_What the task requires_.
An exact transcription of every record is needed.

Data records:
__________________________________________________
DFT results

When the reaction Si-H* + butanal → Si-(butanal·H)* on Si(100)-(2×1) with two H per dimer, one on each dimer atom (1.18 nm² cell, gas at 10 Pa) is calculated with transition-state theory on optB88-vdW//r2SCAN+rVV10 (remark: r2SCAN+rVV10 missed its lab check on sticking probabilities), the Arrhenius activation energy of the reaction from the adsorbed state (250 °C) is 1.13 eV, the log10 of the rate constant of the reaction from the adsorbed state in s⁻¹ (250 °C) is 0.7, the log10 of the reverse rate constant in s⁻¹ (250 °C) is -9.5 and the log10 of the reaction probability per collision (250 °C) is -12.2.
When CH3CH(CH3)NCCH2 on Ni/Si-terminated NiSi(111) is calculated with detailed balance with unit sticking on RPBE//rev-vdW-DF2 (remark: the same calculation in rev-vdW-DF2 missed its lab check on binding energies), the log10 of the desorption rate constant in s⁻¹ (200 °C) is 6.7, the log10 of the desorption rate constant in s⁻¹ (300 °C) is 8.9 and the log10 of the desorption rate constant in s⁻¹ (400 °C) is 10.5.
We ran LAK on r2SCAN geometries on an In atom (bonded to 6 O; to 5 O without the defect; 2.57 Å from the defect) at an O vacancy holding two H (charge +2; as one H on metal and a hydroxyl; the missing O was bonded to 2 Ga and 1 Zn; nearest metals Ga at 1.9 Å, Ga at 1.9 Å, Zn at 2.6 Å, In at 3.6 Å and Ga at 3.8 Å) in a-InGaZnO4 at a low density of 5.24 g/cm³ (remark: such values missed their lab check, which had only other elements; a learned potential made the glass; the sign means little, as η is near 1) and found that its quadrupole coupling C_Q of ¹¹⁵In is 298 MHz.
When Mo(110)-supported Mo6 cluster (lowest form found, unreacted with the surface) is calculated with GGA-PBEsol (remark: the same calculation in r2SCAN+rVV10 missed its lab check), the binding energy per atom against isolated adatoms (positive if bound) is 0.55 eV, the energy to detach one atom as an isolated adatom is 1.01 eV, the energy per atom relative to the bulk metal is 0.65 eV, the binding energy per atom against free atoms (positive if bound) is 6.47 eV, the energy to split into adsorbed clusters of 4 and 2 atoms is 0.96 eV and the energy to split into adsorbed clusters of 3 and 3 atoms is 1.39 eV.
When tBuSH adsorbed on bare Cu(111) (coverage 1.14 per nm², intact) is calculated with r2SCAN+rVV10 (remark: this method missed its lab check), the adsorption energy (negative if bound) is -1.02 eV.
When an O atom (neighbours Zn at 1.88 Å (which has 4 O), Zn at 1.91 Å (4 O), In at 2.07 Å (5 O); 3.73 Å from the defect) at an O vacancy (charge 0; the missing O was bonded to 3 In; nearest metals In at 2.0 Å, Zn at 2.2 Å, In at 2.4 Å, In at 2.5 Å and In at 2.9 Å) in amorphous In-Ga-Zn oxide (In:Ga:Zn = 5:1:3) (1 eV broadening, energy scale calibrated to ZnO's measured peak) is calculated with LAK with a full core hole on r2SCAN geometries (remark: not checked against measurements; a learned potential made the glass; the structure isn't a minimum in HSE06; it may ionize in a larger cell), the peak cross-section of the O K-edge absorption (1st of 3 peaks) is 0.97 Mb, the peak cross-section of the O K-edge absorption (2nd of 3 peaks) is 0.58 Mb and the peak cross-section of the O K-edge absorption (3rd of 3 peaks) is 0.35 Mb.
We ran DFT-LDA on wurtzite AlN co-doped with Mg (8.33% of cation sites) and Si (8.33% of cation sites) ((0001) film at 0% biaxial strain, one quasi-random Al40Mg4Si4N48 cell) (remark: not checked against measurements) and found that its longitudinal sound speed along c at open circuit is 10.73 km/s.
We ran B3LYP-D4/C-PCM with no outer waters on [Ru(CH3N5)(OH)(H2O)4]2+ in water (octahedral, doublet, ligand bound by 1 ring N, protonated at ring N; ligand, in any protonation state: 5-aminotetrazolate) and found that its O-H bond length of the most positive H is 0.974 Å, its zero-point energy is 478.7 kJ/mol and its coordination number of Ru is 6.
We ran r2SCAN+rVV10 on the reaction MoO2Br* + H2 → MoHOBr(OH)* on amorphous Si3N4 (4.3 NH2 and 4.3 NH per nm²) with MoO2Br2 chemisorbed at a surface N-H site as N-MoO2Br* after loss of HBr (1.16 nm² cell) (remark: one patch of a glass that a learned potential made; the precursor's own reaction is doubtful; the slab has a lower form) and found that its Bader charge of the reacting Mo atom at the transition state is 2.46 e and its Bader charge of the reacting O atom at the transition state is -0.94 e.
We ran rev-vdW-DF2 on r2SCAN+rVV10 geometries on free-standing defect-free H-phase MoS2 monolayer with one Na adatom, at 2% biaxial tensile strain (remark: not checked against measurements) and found that its barrier to pass through the sheet from where it lands is 6.77 eV.
When a Ru vacancy in a stack of amorphous SiO2 between Ru(0001) electrodes with 1.1 more O per nm² (in the electrode's outer plane at interface 1, at a site bonded to 1 O + 9 Ru, 10.5×10¹³ per cm²) is calculated with r²SCAN (remark: one site in one model), the shortest distance across the vacancy, O-Ru is 2.07 Å.
We ran scalar-relativistic CCSD(T) on an isolated pair of neutral Na and Ti atoms (lowest electronic state found, classical scattering by the repulsive part of the potential, by centre-of-mass energy) (remark: not checked against measurements; less sure, as one determinant describes the pair poorly) and found that its momentum-transfer cross section (at 100 eV) is 2.90 Å², its momentum-transfer cross section (at 300 eV) is 1.49 Å², its momentum-transfer cross section (at 1000 eV) is 0.690 Å² and its momentum-transfer cross section (at 3000 eV) is 0.299 Å².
__________________________________________________
_Response for this exercise_.
DFT results

When the reaction Si-H* + butanal → Si-(butanal·H)* on Si(100)-(2×1) with two H per dimer, one on each dimer atom (1.18 nm² cell, gas at 10 Pa) is calculated with transition-state theory on optB88-vdW//r2SCAN+rVV10 (remark: r2SCAN+rVV10 missed its lab check on sticking probabilities), the Arrhenius activation energy of the reaction from the adsorbed state (250 °C) is 1.13 eV, the log10 of the rate constant of the reaction from the adsorbed state in s⁻¹ (250 °C) is 0.7, the log10 of the reverse rate constant in s⁻¹ (250 °C) is -9.5 and the log10 of the reaction probability per collision (250 °C) is -12.2.
When CH3CH(CH3)NCCH2 on Ni/Si-terminated NiSi(111) is calculated with detailed balance with unit sticking on RPBE//rev-vdW-DF2 (remark: the same calculation in rev-vdW-DF2 missed its lab check on binding energies), the log10 of the desorption rate constant in s⁻¹ (200 °C) is 6.7, the log10 of the desorption rate constant in s⁻¹ (300 °C) is 8.9 and the log10 of the desorption rate constant in s⁻¹ (400 °C) is 10.5.
We ran LAK on r2SCAN geometries on an In atom (bonded to 6 O; to 5 O without the defect; 2.57 Å from the defect) at an O vacancy holding two H (charge +2; as one H on metal and a hydroxyl; the missing O was bonded to 2 Ga and 1 Zn; nearest metals Ga at 1.9 Å, Ga at 1.9 Å, Zn at 2.6 Å, In at 3.6 Å and Ga at 3.8 Å) in a-InGaZnO4 at a low density of 5.24 g/cm³ (remark: such values missed their lab check, which had only other elements; a learned potential made the glass; the sign means little, as η is near 1) and found that its quadrupole coupling C_Q of ¹¹⁵In is 298 MHz.
When Mo(110)-supported Mo6 cluster (lowest form found, unreacted with the surface) is calculated with GGA-PBEsol (remark: the same calculation in r2SCAN+rVV10 missed its lab check), the binding energy per atom against isolated adatoms (positive if bound) is 0.55 eV, the energy to detach one atom as an isolated adatom is 1.01 eV, the energy per atom relative to the bulk metal is 0.65 eV, the binding energy per atom against free atoms (positive if bound) is 6.47 eV, the energy to split into adsorbed clusters of 4 and 2 atoms is 0.96 eV and the energy to split into adsorbed clusters of 3 and 3 atoms is 1.39 eV.
When tBuSH adsorbed on bare Cu(111) (coverage 1.14 per nm², intact) is calculated with r2SCAN+rVV10 (remark: this method missed its lab check), the adsorption energy (negative if bound) is -1.02 eV.
When an O atom (neighbours Zn at 1.88 Å (which has 4 O), Zn at 1.91 Å (4 O), In at 2.07 Å (5 O); 3.73 Å from the defect) at an O vacancy (charge 0; the missing O was bonded to 3 In; nearest metals In at 2.0 Å, Zn at 2.2 Å, In at 2.4 Å, In at 2.5 Å and In at 2.9 Å) in amorphous In-Ga-Zn oxide (In:Ga:Zn = 5:1:3) (1 eV broadening, energy scale calibrated to ZnO's measured peak) is calculated with LAK with a full core hole on r2SCAN geometries (remark: not checked against measurements; a learned potential made the glass; the structure isn't a minimum in HSE06; it may ionize in a larger cell), the peak cross-section of the O K-edge absorption (1st of 3 peaks) is 0.97 Mb, the peak cross-section of the O K-edge absorption (2nd of 3 peaks) is 0.58 Mb and the peak cross-section of the O K-edge absorption (3rd of 3 peaks) is 0.35 Mb.
We ran DFT-LDA on wurtzite AlN co-doped with Mg (8.33% of cation sites) and Si (8.33% of cation sites) ((0001) film at 0% biaxial strain, one quasi-random Al40Mg4Si4N48 cell) (remark: not checked against measurements) and found that its longitudinal sound speed along c at open circuit is 10.73 km/s.
We ran B3LYP-D4/C-PCM with no outer waters on [Ru(CH3N5)(OH)(H2O)4]2+ in water (octahedral, doublet, ligand bound by 1 ring N, protonated at ring N; ligand, in any protonation state: 5-aminotetrazolate) and found that its O-H bond length of the most positive H is 0.974 Å, its zero-point energy is 478.7 kJ/mol and its coordination number of Ru is 6.
We ran r2SCAN+rVV10 on the reaction MoO2Br* + H2 → MoHOBr(OH)* on amorphous Si3N4 (4.3 NH2 and 4.3 NH per nm²) with MoO2Br2 chemisorbed at a surface N-H site as N-MoO2Br* after loss of HBr (1.16 nm² cell) (remark: one patch of a glass that a learned potential made; the precursor's own reaction is doubtful; the slab has a lower form) and found that its Bader charge of the reacting Mo atom at the transition state is 2.46 e and its Bader charge of the reacting O atom at the transition state is -0.94 e.
We ran rev-vdW-DF2 on r2SCAN+rVV10 geometries on free-standing defect-free H-phase MoS2 monolayer with one Na adatom, at 2% biaxial tensile strain (remark: not checked against measurements) and found that its barrier to pass through the sheet from where it lands is 6.77 eV.
When a Ru vacancy in a stack of amorphous SiO2 between Ru(0001) electrodes with 1.1 more O per nm² (in the electrode's outer plane at interface 1, at a site bonded to 1 O + 9 Ru, 10.5×10¹³ per cm²) is calculated with r²SCAN (remark: one site in one model), the shortest distance across the vacancy, O-Ru is 2.07 Å.
We ran scalar-relativistic CCSD(T) on an isolated pair of neutral Na and Ti atoms (lowest electronic state found, classical scattering by the repulsive part of the potential, by centre-of-mass energy) (remark: not checked against measurements; less sure, as one determinant describes the pair poorly) and found that its momentum-transfer cross section (at 100 eV) is 2.90 Å², its momentum-transfer cross section (at 300 eV) is 1.49 Å², its momentum-transfer cross section (at 1000 eV) is 0.690 Å² and its momentum-transfer cross section (at 3000 eV) is 0.299 Å².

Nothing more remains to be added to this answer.